> _WHAT YOU ARE ASKED TO DO_
Below are several entries. Transcribe exactly those lines that fall from the one with "Answer: birefringence at long wavelengths 0.6" through the one with "Answer: birefringence at long wavelengths 0.04", end lines included.

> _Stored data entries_
★ ★ ★ ★ ★ ★ ★
| formula | space group | case | method | remark | result |
|---|---|---|---|---|---|
| Ga4CrGe | P4/mmm | (001) facet | ML-r²SCAN | - | γ_surf 0.69 J/m2 |
| crystalline V3Al/amorphous zirconia, with 4.5 interfacial O atoms per nm² | - | - | ML-r²SCAN | a learned potential made the glass | unrelaxed Wad 3.19 J/m2 |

ML estimates for known or invented materials:

formula; space group; method; reflectance dip wavelength [nm]
hexagonal Ba2Sr3Al2Sn2 intermetallic; P-6m2; ML-r²SCAN; 492
tetragonal VNi15Al4 intermetallic; P4/m; ML-r²SCAN; 513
Learned estimates of DFT results (not simulated directly)

ML-DFT (r2SCAN) run on Ni1 Np1 Pt1 Ru1 (space group Pmmm, #47) finished: volume-specific absorption cross-section σ_abs/V of a small sphere in H₂O (700–1350 nm) = 3.7 μm²/μm³
ML-DFT (r2SCAN) run on Ni1 Zn6 Zr2 (space group Cmcm, #63) finished: Young's modulus (Y) = 125 GPa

{"formula": "Ca5TaFe5W", "sg": "Cmmm", "xc": "ML-DFT-r2SCAN", "bulk modulus B0 [GPa]": 42.7}
{"formula": "monoclinic Ca₂Sc₆Ga₈AgRh₃", "sg": "P2/m", "xc": "ML-DFT-r2SCAN", "bulk modulus B0 [GPa]": 85}
{"formula": "tetragonal O₅Pd₄Ga", "sg": "P4/mmm", "xc": "ML-DFT-r2SCAN", "bulk modulus B0 [GPa]": 185}
{"formula": "monoclinic Y₄Te₃S₄", "sg": "C2/m", "xc": "ML-r²SCAN+rVV10", "bulk modulus B0 [GPa]": 54}
{"formula": "Ca2UO5", "sg": "Pnma", "xc": "ML-r²SCAN+U", "bulk modulus B0 [GPa]": 109}
{"formula": "monoclinic CsOsC₃O₃Cl₃", "sg": "P2₁/c", "xc": "ML-DFT-r2SCAN", "bulk modulus B0 [GPa]": 8.7}
{"formula": "tetragonal Zn₇Bi(FeO₃)₆", "sg": "P4/nmm", "xc": "ML-DFT-r2SCAN", "bulk modulus B0 [GPa]": 166}
{"formula": "monoclinic Y₂PdAu₃Al₄", "sg": "Cm", "xc": "ML-DFT-r2SCAN", "bulk modulus B0 [GPa]": 114}
{"formula": "monoclinic DyAl₂PBr₆", "sg": "P2₁", "xc": "ML-r²SCAN+rVV10", "bulk modulus B0 [GPa]": 14.1}
{"formula": "tetragonal La₂PdMg₃P₄", "sg": "P-4m2", "xc": "ML-DFT-r2SCAN", "bulk modulus B0 [GPa]": 77}
{"formula": "triclinic C₂₂H₂₄CuN₄O₄", "sg": "P-1", "xc": "ML-r²SCAN+rVV10", "bulk modulus B0 [GPa]": 14.6}
{"formula": "rhombohedral CrNbF₆", "sg": "R-3m", "xc": "ML-r²SCAN+U", "bulk modulus B0 [GPa]": 34.5}
{"formula": "Ba2Ir2Pb2B", "sg": "C2/m", "xc": "ML-DFT-r2SCAN", "bulk modulus B0 [GPa]": 44.8}
{"formula": "tetragonal Cs₆BaAl₃Ga₅Te₁₂Se₄", "sg": "P4/nbm", "xc": "ML-r²SCAN+rVV10", "bulk modulus B0 [GPa]": 22.1}
{"formula": "rhombohedral CaBi₆", "sg": "R-3m", "xc": "ML-DFT-r2SCAN", "bulk modulus B0 [GPa]": 32.0}
{"formula": "orthorhombic Sc₄Bi₅As₂", "sg": "Cmmm", "xc": "ML-r²SCAN+rVV10", "bulk modulus B0 [GPa]": 63}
# Properties predicted by machine learning for materials that may not exist

With ML-DFT (r2SCAN), we obtain for Hf6MoN2 (hafnium molybdenum nitride) (P42/mnm, no. 136) a resistivity at 300 K of 56 μΩ cm.

Calculations on LaTiN (I4mm) with ML-DFT (r2SCAN) yield a resistivity at 300 K of 43.2 μΩ cm.

Calculations on TiIn5Ge5 (titanium indium germanide) (Cmce, no. 64) with ML-DFT (r2SCAN) yield a resistivity at 300 K of 78 μΩ cm.

With ML-DFT (r2SCAN), we obtain for LiNb15N16 (lithium niobium nitride) (Fmm2, no. 42) a resistivity at 300 K of 49 μΩ cm.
crystal, space group, case, theory, remark, result
amorphous Si83N17 oxide, -, -, ML-DFT (r2SCAN), a learned potential made the glass, static dielectric constant 4.15
Li₂Ca₃Np₃AgO₁₅, R3̄, -, ML-DFT (r2SCAN), -, effective mass of electrons 14.9 m_0
Nb(110) on BeO(11−20) (wurtzite structure), -, -, ML-r2SCAN+rVV10 with HSE06 band edges, -, n-type Schottky barrier 4.72 eV
rubidium actinium selenide (RbAcSe₂), R3̄m, -, ML-DD-r2SCANH with spin-orbit coupling, -, estimated bandgap energy 3.89 eV
MnB (manganese monoboride), Cmcm, "B hopping between interstitial positions, path: the easiest", ML-r2SCAN on a learned potential's paths, -, E_m 1.66 eV
lead cerium vanadium oxide (PbCeV₂O₈), Ibam, -, ML-r2SCAN+U, without LO-TO splitting, highest optical phonon frequency at Γ 897 cm⁻¹
HfC on AlN(10-10), -, -, ML-DFT (r2SCAN), -, interface energy 2.55 J/m²
Bi₂Ge₄Te₅Se₂, Cm, -, ML-DFT (r2SCAN), -, compression modulus 24.2 GPa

# Predictions of a model fitted to DFT

We ran ML-r2SCAN+rVV10 on ordered Cd₀.₂Mg₀.₈Se (I-4m2) (temperature: 300) and found that its direction-averaged phonon thermal conductivity of the isotopically pure crystal at 300 K from the Boltzmann transport equation with r2SCAN is 9 W/m-K.

We ran ML-r2SCAN with HSE06 band edges on S at the O position (S_O) in yttrium orthoniobate (C2/c) (under the most favorable growth conditions for the defect) (remark: further charges may be stable) and found that its defect formation energy E^f for a mid-gap Fermi level is 2.0 eV.

When the (110) surface of Ba3Tc2O7 (I4/mmm) is calculated with ML-r2SCAN+rVV10, the ionisation energy is 4.0 eV.

When BaMg(SO₄)₂ (R-3) is calculated with ML-r²SCAN, the incompressibility is 56 GPa.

Predictions of a model fitted to DFT

[an ML model of the study of adsorption in HSE06 (starting from r²SCAN+rVV10's structures)] (112) Pd4 Sc1 Zn5 surface (#123): CO adsorption energy (HSE06) = -1.3 eV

{"formula": "monoclinic La2Ag2PN11O5", "sg": "P21/m, #11", "xc": "ML-r2SCAN+rVV10", "static k value": 9.8}
{"formula": "tetragonal BaSi7Ag2Se9S4", "sg": "I-42m, #121", "xc": "ML-r2SCAN+rVV10", "static k value": 7.1}
{"formula": "tetragonal Ra2TiO3F2", "sg": "P4/nmm, #129", "xc": "ML-r2SCAN meta-GGA", "static k value": 20.2}
{"formula": "orthorhombic Rb2P3", "sg": "Fmmm, #69", "xc": "ML-r2SCAN and r2SCAN+rVV10", "static k value": 7.0}
{"formula": "orthorhombic Rb2KPuO5", "sg": "Immm, #71", "xc": "ML-r2SCAN+U and HSE06", "static k value": 10.6}
{"formula": "BaCaFeF7", "sg": "P2/c", "xc": "ML-r2SCAN+U and HSE06", "static k value": 10.0}
{"formula": "tetragonal NiTa2O7", "sg": "I41/acd, #142", "xc": "ML-r2SCAN+U, with HSE06's ε∞", "static k value": 35.8}
{"formula": "orthorhombic Cs9V3S8O4", "sg": "Immm, #71", "xc": "ML-r2SCAN meta-GGA", "static k value": 7.0}
{"formula": "tetragonal NiCoP2O7", "sg": "I-4, #82", "xc": "ML-r2SCAN+U, with HSE06's ε∞", "static k value": 7.3}
{"formula": "K4As2O5", "sg": "P-1", "xc": "ML-r2SCAN meta-GGA", "static k value": 7.4}
{"formula": "trigonal Ba3Si6O9N4", "sg": "P3, #143", "xc": "ML-r2SCAN meta-GGA", "static k value": 9.1}
{"formula": "Ba3SrMg2Au6Se12", "sg": "P-1", "xc": "ML-r2SCAN+rVV10", "static k value": 17.9}
{"formula": "rhombohedral CaSn(GaO3)2", "sg": "R-3, #148", "xc": "ML-r2SCANh", "static k value": 10.5}
{"formula": "triclinic Ti2P4TeSe11", "sg": "P1, #1", "xc": "ML-r2SCAN and r2SCAN+rVV10", "static k value": 13.6}
{"formula": "Ti2Mn4Co3Ag6Se6O32", "sg": "P-1", "xc": "ML-r2SCAN+U and HSE06", "static k value": 10.9}
{"formula": "triclinic SrBiO(PO4)", "sg": "P-1, #2", "xc": "ML-r2SCAN meta-GGA", "static k value": 11.5}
# Output of a DFT surrogate for possibly hypothetical materials (not simulated directly)

According to ML-DD-r2SCANH with spin-orbit coupling, monoclinic YAs15O24 (space group Pm) has a predicted energy band gap of 5.2 eV.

Q: What does ML-r2SCAN+U+rVV10 shifted to the HSE06 gap give for SrZnMo2F13 [P21]?
A: The birefringence at long wavelengths is 0.04.

Task: estimate the ML-r2SCAN shifted to the HSE06 gap + SOC result for H2Pb2AuSe2I2Br3 [C2/m].
Answer: birefringence at long wavelengths 0.6

Task: estimate the ML-r2SCAN shifted to the HSE06 gap result for VUFrO6 [#14].
Answer: birefringence at long wavelengths 0.06

Task: estimate the ML-r2SCAN shifted to the HSE06 gap result for PaCa3Na2S6 [#12].
Answer: birefringence at long wavelengths 0.04

Task: estimate the ML-r2SCAN shifted to the HSE06 gap result for clinokurchatovite (MgCaB2O5).
Answer: birefringence at long wavelengths 0.05

Task: estimate the ML-r2SCAN+U shifted to the HSE06 gap result for PdCrLi2O4 [#62].
Answer: birefringence at long wavelengths 0.4

Task: estimate the ML-r2SCAN+rVV10 shifted to the HSE06 gap result for Ta3InCdHgTl2O14 [#12].
Answer: birefringence at long wavelengths 0.07

Q: What does ML-r2SCAN shifted to the HSE06 gap give for ZnBeCaSi2As6 [#149]?
A: The birefringence at long wavelengths is 0.23.

Q: What does ML-r2SCAN+rVV10 shifted to the HSE06 gap give for Sr2SeTe [#160]?
A: The birefringence at long wavelengths is 0.027.

Task: estimate the ML-r2SCAN shifted to the HSE06 gap result for YRbCS3 [#12].
Answer: birefringence at long wavelengths 0.3

Task: estimate the ML-r2SCAN shifted to the HSE06 gap result for HPb3Se2ClO6 [C2/c].
Answer: birefringence at long wavelengths 0.08

Q: What does ML-r2SCAN shifted to the HSE06 gap + SOC give for Cs2GeCl4 [#42]?
A: The birefringence at long wavelengths is 0.13.

Task: estimate the ML-r2SCAN+rVV10 shifted to the HSE06 gap result for AgCa4AsSe2 [#139].
Answer: birefringence at long wavelengths 0.15

Q: What does ML-r2SCAN+rVV10 shifted to the HSE06 gap give for La2Te3 (dilanthanum tritelluride) [#148]?
A: The birefringence at long wavelengths is 0.05.

Q: What does ML-r2SCAN shifted to the HSE06 gap give for RuGaSrO6 [#15]?
A: The birefringence at long wavelengths is 0.4.

Q: What does ML-r2SCAN+U shifted to the HSE06 gap give for MoRbF6 [#148]?
A: The birefringence at long wavelengths is 0.013.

Properties predicted by machine learning for materials that may not exist (not calculations).

## CuAg$_4$Sc$_5$ (P4/mmm, No. 123)
ML-r2SCAN results
elastic constant (C13): 75 GPa

## Mo$_4$AlY$_6$N$_6$ (Pbcn, No. 60)
ML-r2SCAN results
elastic constant (C13): 100 GPa

## SnAgIn$_6$Al (Cm, No. 8)
ML-r2SCAN results
elastic constant (C13): 38 GPa

## W$_2$CTl (P6$_3$/mmc, No. 194)
ML-r2SCAN results
elastic constant (C13): 111 GPa

## V$_3$Co$_3$Sb$_2$O$_{16}$ (P$\bar{1}$, No. 2)
ML-r²SCAN+U results
elastic constant (C13): 62 GPa

## LaTb3Te4S2 (P3m1)
ML-r2SCAN results
elastic constant (C13): 33 GPa

## YVNi8B2 (P6/mmm)
ML-r2SCAN results
elastic constant (C13): 128 GPa

## Be4Al12Co5Ag (P4/mmm)
ML-r2SCAN results
elastic constant (C13): 89 GPa

## SiSnAl6 (P4/mmm)
ML-r2SCAN results
elastic constant (C13): 61 GPa

## PuInCu4PdPt (P-62m)
ML-r2SCAN results
elastic constant (C13): 99 GPa

## Si$_7$Ru$_4$O$_{15}$Cl$_2$ (R$\bar{3}$m, No. 166)
ML-r2SCAN results
elastic constant (C13): 22 GPa

## Sr6Ga4B2Ir9Pd3 (P63mc)
ML-r2SCAN results
elastic constant (C13): 88 GPa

Predictions of a model fitted to DFT

Calculations on the Ti2Pd/ZnTe(001) metal-semiconductor junction with ML-r2SCAN with HSE06 band edges (remark: this method failed a lab check) yield an electron barrier of 1.19 eV. With ML-r2SCAN with HSE06 band edges, we obtain for the WB/GaN(0001) metal-semiconductor junction (remark: this method failed a lab check) an electron barrier of 1.36 eV. With ML-r2SCAN with HSE06 band edges, we obtain for the VIr3/CdTe(110) metal-semiconductor junction (remark: this method failed a lab check) an electron barrier of 0.06 eV. With ML-r2SCAN with HSE06 band edges, we obtain for the NbB/AlGaSb2(110) metal-semiconductor junction (remark: this method failed a lab check) an electron barrier of 0.39 eV.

crystal; method; remark; result
Ta₂AlC/Ge(111) interface; ML-r2SCAN with HSE06 band edges; this method failed a lab check; n-type SBH 0.48 eV
Ti(0001)–h-BN monolayer interface; ML-r2SCAN+rVV10; -; work of separation without relaxation 1.81 J/m^2
Rh impurity in Cu at T = 500 K; ML-r²SCAN; -; intergranular segregation free energy -0.13 eV
film of amorphous Nb₀.₉Hf₀.₁O₂.₄₅ on Ga₂AsSb; ML-r2SCAN with hybrid band edges; "a learned potential made the glass; this method failed a lab check"; conduction-edge offset (Nb₀.₉Hf₀.₁O₂.₄₅ relative to Ga₂AsSb) 1.01 eV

If I recall correctly, the hafnium aluminum telluride Hf₃Al₀.₆₃Te₀.₃₇ has an ML-estimated Debye characteristic temperature of 210 kelvin.
If I recall correctly, the Bi-Os-Pt compound BiOsPt has an ML-estimated Debye characteristic temperature of 210 kelvin.
If I recall correctly, tetragonal Ca₂Mn₃As₂O₂ (I4/mmm) has an ML-estimated Debye characteristic temperature of 290 kelvin.
If I recall correctly, NdAs₂Ir₂ has an ML-estimated Debye characteristic temperature of 300 kelvin.
If I recall correctly, the La-Pt-Ni compound La₃Pt₃.₄Ni₀.₆ has an ML-estimated Debye characteristic temperature of 170 kelvin.
If I recall correctly, the La-Pd-Sn compound LaPd₃Sn has an ML-estimated Debye characteristic temperature of 220 kelvin.
If I recall correctly, CaBi4Be5 has an ML-estimated Debye characteristic temperature of 260 kelvin.
If I recall correctly, ErZn₂GeSb₂As has an ML-estimated Debye characteristic temperature of 260 kelvin.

## junction between In0.9375Al0.0625As0.875Sb0.125 and InAlAs (In content 81.25%) on a (001) GaSb substrate
ML-HSE06+SOC results
remark: this method failed a lab check
band offset VBM(first layer) − VBM(second layer): 0.14 eV

## Sr3AlO3P (P63mc, #186), potassium incorporated on the strontium sublattice
ML-DD-RSH-CAM results
remark: further charges may be stable
(0/-) level relative to the valence band maximum: 0.72 eV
★ ★ ★ ★ ★ ★ ★
> _SOLUTION BELOW_
Answer: birefringence at long wavelengths 0.6

Task: estimate the ML-r2SCAN shifted to the HSE06 gap result for VUFrO6 [#14].
Answer: birefringence at long wavelengths 0.06

Task: estimate the ML-r2SCAN shifted to the HSE06 gap result for PaCa3Na2S6 [#12].
Answer: birefringence at long wavelengths 0.04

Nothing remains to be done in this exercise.